■ Assignment: What is wanted is the line holding "At the PBEsol level, TaNbCN" and every later line through the end of the entries, set down exactly.

■ Records:
At the PET-OMat-S (machine-learned potential) level, AuMg3Zn2 (Amm2) shows a formation energy of -0.25 eV/atom.
At the r2SCAN+SOC level, Ga$_{4}$CdSb$_{4}$Se (R3m, no. 160) shows a formation energy of -0.33 eV/atom.
At the PBEsol level, BaCsP (P4/nmm, no. 129) shows a formation energy of -0.68 eV/atom.
At the r2SCAN+D3(BJ) level, SnBiTe3 (R-3) shows a formation energy of -0.21 eV/atom.
At the PBEsol level, Cu2ZnI4 (P-42m) shows a formation energy of -0.49 eV/atom.
According to SCAN, Ba$_{4}$Si$_{2}$SeS$_{7}$ (P1, no. 1) (remark: doubtful: it includes the strain energy of another functional's geometry) has a formation energy of -1.88 eV/atom.
At the LDA level, KAgSe (P4/nmm) shows a formation energy of -0.67 eV/atom.
According to PBEsol, AlCuPt$_{2}$ (I4/mmm, no. 139) has a formation energy of -0.71 eV/atom.
At the r²SCAN level, IrMoNbZr (F$\bar{4}$3m, no. 216) shows a formation energy of -0.49 eV/atom.
At the PET-OMat-S (machine-learned potential) level, Zn$_{3}$BeS$_{2}$Se$_{2}$ (Cmm2, no. 35) shows a formation energy of -0.78 eV/atom.
At the PET-OMat-S (machine-learned potential) level, In$_{2}$Zn$_{2}$PtPdTi$_{2}$ (P$\bar{4}$m2, no. 115) shows a formation energy of -0.38 eV/atom.
At the LDA level, AlSe (R-3m) shows a formation energy of -0.68 eV/atom.
At the MACE-MPA-0+D3(BJ) (machine-learned potential) level, MgCd2Zn3S6 (Cm) shows a formation energy of -0.89 eV/atom.
According to SevenNet-l3i5 (machine-learned potential), Ga$_{2}$AlPAs$_{2}$ (I$\bar{4}$m2, no. 119) has a formation energy of -0.43 eV/atom.
According to r²SCAN, CN (Pnnm) has a formation energy of 0.34 eV/atom.
According to PBEsol, BaPdSb (P-6m2) has a formation energy of -0.90 eV/atom.
According to SCAN, AlGaInBSb$_{4}$ (I$\bar{4}$, no. 82) has a formation energy of 0.04 eV/atom.
According to r²SCAN, V$_{2}$AgCuO$_{6}$ (R3, no. 146) has a formation energy of -1.85 eV/atom.
According to PBEsol, Ga4As3Bi (P-43m) has a formation energy of -0.17 eV/atom.
At the PET-OMAD-S (machine-learned potential) level, Pt$_{10}$SiGe (P$\bar{1}$, no. 2) (remark: doubtful: it relaxed to a cell whose proportions differ from the given one's by over 8%) shows a formation energy of -0.24 eV/atom.
According to r2SCAN+rVV10, Cd$_{3}$Ca$_{2}$SrO$_{6}$ (C2/m, no. 12) has a formation energy of -2.26 eV/atom.
According to r²SCAN, La$_{2}$CaSiN (P4/mmm, no. 123) has a formation energy of -0.95 eV/atom.
At the MS0 level, BeMgO$_{2}$ (Cm, no. 8) shows a formation energy of -2.74 eV/atom.
At the SevenNet-l3i5 (machine-learned potential) level, Ga3AlPAs3 (P3m1) shows a formation energy of -0.39 eV/atom.
At the HSE06 level, K2AgIrH6 (P-3m1) shows a formation energy of -0.36 eV/atom.
At the PET-OMAD-S (machine-learned potential) level, Zn$_{6}$InMg$_{3}$Ca$_{2}$ (I4mm, no. 107) shows a formation energy of -0.13 eV/atom.
At the optPBE-vdW level, TaHfN$_{2}$ (P6$_{3}$/mmc, no. 194) shows a formation energy of -1.44 eV/atom.
According to MACE-MPA-0 (machine-learned potential), CdCu2PbTe4 (I-42m, no. 121) has a formation energy of -0.19 eV/atom.
At the PBEsol level, TaNbCN (P63mc) shows a formation energy of -0.93 eV/atom.
According to PET-OMat-S (machine-learned potential), IrNiTa$_{10}$ (P$\bar{1}$, no. 2) has a formation energy of -0.16 eV/atom.
According to r²SCAN, GaInCu$_{2}$SeS$_{3}$ (Cm, no. 8) has a formation energy of -0.66 eV/atom.
According to LDA, Al$_{2}$CuAsS$_{2}$ (I$\bar{4}$m2, no. 119) has a formation energy of -0.79 eV/atom.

■ Answer box:
At the PBEsol level, TaNbCN (P63mc) shows a formation energy of -0.93 eV/atom.
According to PET-OMat-S (machine-learned potential), IrNiTa$_{10}$ (P$\bar{1}$, no. 2) has a formation energy of -0.16 eV/atom.
According to r²SCAN, GaInCu$_{2}$SeS$_{3}$ (Cm, no. 8) has a formation energy of -0.66 eV/atom.
According to LDA, Al$_{2}$CuAsS$_{2}$ (I$\bar{4}$m2, no. 119) has a formation energy of -0.79 eV/atom.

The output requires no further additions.